*TASK PROMPT*.
Produce as output only the lines below starting at the line with "layer: 0.02 eV" and continuing through the line with "NaLi3V4O12 (C2, #5);", each one exactly as written.

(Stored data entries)

---------------

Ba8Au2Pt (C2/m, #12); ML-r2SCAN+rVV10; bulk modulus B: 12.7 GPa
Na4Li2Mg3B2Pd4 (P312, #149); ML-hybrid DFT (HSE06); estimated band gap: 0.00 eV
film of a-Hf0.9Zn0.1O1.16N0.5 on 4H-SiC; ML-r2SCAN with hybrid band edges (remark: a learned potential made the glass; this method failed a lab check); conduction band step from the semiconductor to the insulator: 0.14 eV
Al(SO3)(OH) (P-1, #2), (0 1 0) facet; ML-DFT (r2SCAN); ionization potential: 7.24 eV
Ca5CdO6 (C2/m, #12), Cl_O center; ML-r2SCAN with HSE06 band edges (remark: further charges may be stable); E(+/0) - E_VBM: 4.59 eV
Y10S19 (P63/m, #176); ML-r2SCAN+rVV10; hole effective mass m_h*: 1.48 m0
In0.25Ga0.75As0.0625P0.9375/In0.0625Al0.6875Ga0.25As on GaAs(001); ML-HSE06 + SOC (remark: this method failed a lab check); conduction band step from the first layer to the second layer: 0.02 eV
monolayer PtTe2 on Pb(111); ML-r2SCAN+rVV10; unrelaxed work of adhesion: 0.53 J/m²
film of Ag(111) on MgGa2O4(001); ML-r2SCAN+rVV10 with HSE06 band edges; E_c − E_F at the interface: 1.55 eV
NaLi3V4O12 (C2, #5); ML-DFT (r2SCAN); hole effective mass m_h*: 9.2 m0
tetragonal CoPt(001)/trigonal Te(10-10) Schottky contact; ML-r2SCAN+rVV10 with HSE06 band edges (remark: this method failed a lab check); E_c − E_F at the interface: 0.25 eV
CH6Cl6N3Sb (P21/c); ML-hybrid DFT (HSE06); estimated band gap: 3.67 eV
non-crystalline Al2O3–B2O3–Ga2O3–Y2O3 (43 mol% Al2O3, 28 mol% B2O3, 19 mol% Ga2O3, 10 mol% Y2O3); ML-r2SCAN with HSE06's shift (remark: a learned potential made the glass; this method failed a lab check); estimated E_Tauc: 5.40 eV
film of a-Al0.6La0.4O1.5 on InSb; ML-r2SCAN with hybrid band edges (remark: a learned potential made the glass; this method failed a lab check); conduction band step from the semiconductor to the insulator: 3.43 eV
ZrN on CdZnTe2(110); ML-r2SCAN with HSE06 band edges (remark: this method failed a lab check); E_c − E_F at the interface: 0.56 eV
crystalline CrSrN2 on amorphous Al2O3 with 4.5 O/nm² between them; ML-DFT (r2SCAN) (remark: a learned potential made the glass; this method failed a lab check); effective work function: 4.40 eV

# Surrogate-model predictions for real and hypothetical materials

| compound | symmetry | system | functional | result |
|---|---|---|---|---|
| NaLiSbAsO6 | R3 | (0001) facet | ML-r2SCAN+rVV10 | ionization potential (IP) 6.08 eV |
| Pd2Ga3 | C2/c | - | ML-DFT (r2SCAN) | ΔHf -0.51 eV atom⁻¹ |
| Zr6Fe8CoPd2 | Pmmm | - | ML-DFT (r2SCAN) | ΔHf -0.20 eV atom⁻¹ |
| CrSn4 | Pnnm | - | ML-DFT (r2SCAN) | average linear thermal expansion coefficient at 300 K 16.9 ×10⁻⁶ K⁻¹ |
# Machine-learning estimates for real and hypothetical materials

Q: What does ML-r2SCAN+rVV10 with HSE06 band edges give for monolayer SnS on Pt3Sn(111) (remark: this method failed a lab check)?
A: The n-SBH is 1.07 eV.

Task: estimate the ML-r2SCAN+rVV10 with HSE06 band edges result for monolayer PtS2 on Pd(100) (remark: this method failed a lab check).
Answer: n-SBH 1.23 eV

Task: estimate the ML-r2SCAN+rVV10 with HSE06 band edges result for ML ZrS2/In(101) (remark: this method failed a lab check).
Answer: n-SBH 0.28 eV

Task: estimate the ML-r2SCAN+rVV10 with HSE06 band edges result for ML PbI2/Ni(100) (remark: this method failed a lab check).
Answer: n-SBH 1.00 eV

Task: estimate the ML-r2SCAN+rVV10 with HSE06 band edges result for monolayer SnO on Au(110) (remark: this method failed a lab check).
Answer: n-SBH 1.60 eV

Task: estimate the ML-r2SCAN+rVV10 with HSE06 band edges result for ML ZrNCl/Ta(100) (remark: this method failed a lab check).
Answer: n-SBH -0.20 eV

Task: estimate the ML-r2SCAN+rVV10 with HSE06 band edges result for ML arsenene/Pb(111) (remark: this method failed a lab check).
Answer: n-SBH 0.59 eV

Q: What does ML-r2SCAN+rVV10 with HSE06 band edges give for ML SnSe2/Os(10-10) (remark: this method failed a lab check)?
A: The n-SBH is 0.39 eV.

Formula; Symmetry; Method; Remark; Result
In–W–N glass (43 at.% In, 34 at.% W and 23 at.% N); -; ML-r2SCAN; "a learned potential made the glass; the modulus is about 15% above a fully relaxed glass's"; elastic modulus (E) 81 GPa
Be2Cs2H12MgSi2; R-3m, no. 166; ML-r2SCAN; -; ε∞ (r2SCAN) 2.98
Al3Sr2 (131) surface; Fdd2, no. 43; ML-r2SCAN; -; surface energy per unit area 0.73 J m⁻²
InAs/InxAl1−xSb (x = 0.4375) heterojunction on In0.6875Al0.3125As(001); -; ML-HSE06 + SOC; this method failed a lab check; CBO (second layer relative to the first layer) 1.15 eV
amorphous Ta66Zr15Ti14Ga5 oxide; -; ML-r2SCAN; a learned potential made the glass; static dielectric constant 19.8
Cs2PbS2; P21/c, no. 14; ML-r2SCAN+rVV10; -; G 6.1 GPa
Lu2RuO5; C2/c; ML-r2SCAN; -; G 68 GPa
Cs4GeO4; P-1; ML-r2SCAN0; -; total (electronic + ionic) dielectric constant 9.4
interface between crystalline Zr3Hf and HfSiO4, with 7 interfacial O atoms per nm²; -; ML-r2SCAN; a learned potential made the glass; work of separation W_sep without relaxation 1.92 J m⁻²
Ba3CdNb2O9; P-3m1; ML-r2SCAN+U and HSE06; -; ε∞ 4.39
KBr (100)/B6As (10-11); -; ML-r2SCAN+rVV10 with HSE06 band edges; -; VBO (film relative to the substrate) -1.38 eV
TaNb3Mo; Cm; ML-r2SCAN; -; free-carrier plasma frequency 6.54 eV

---------------

*SOLUTION TO THE PROBLEM*.
In0.25Ga0.75As0.0625P0.9375/In0.0625Al0.6875Ga0.25As on GaAs(001); ML-HSE06 + SOC (remark: this method failed a lab check); conduction band step from the first layer to the second layer: 0.02 eV
monolayer PtTe2 on Pb(111); ML-r2SCAN+rVV10; unrelaxed work of adhesion: 0.53 J/m²
film of Ag(111) on MgGa2O4(001); ML-r2SCAN+rVV10 with HSE06 band edges; E_c − E_F at the interface: 1.55 eV
NaLi3V4O12 (C2, #5); ML-DFT (r2SCAN); hole effective mass m_h*: 9.2 m0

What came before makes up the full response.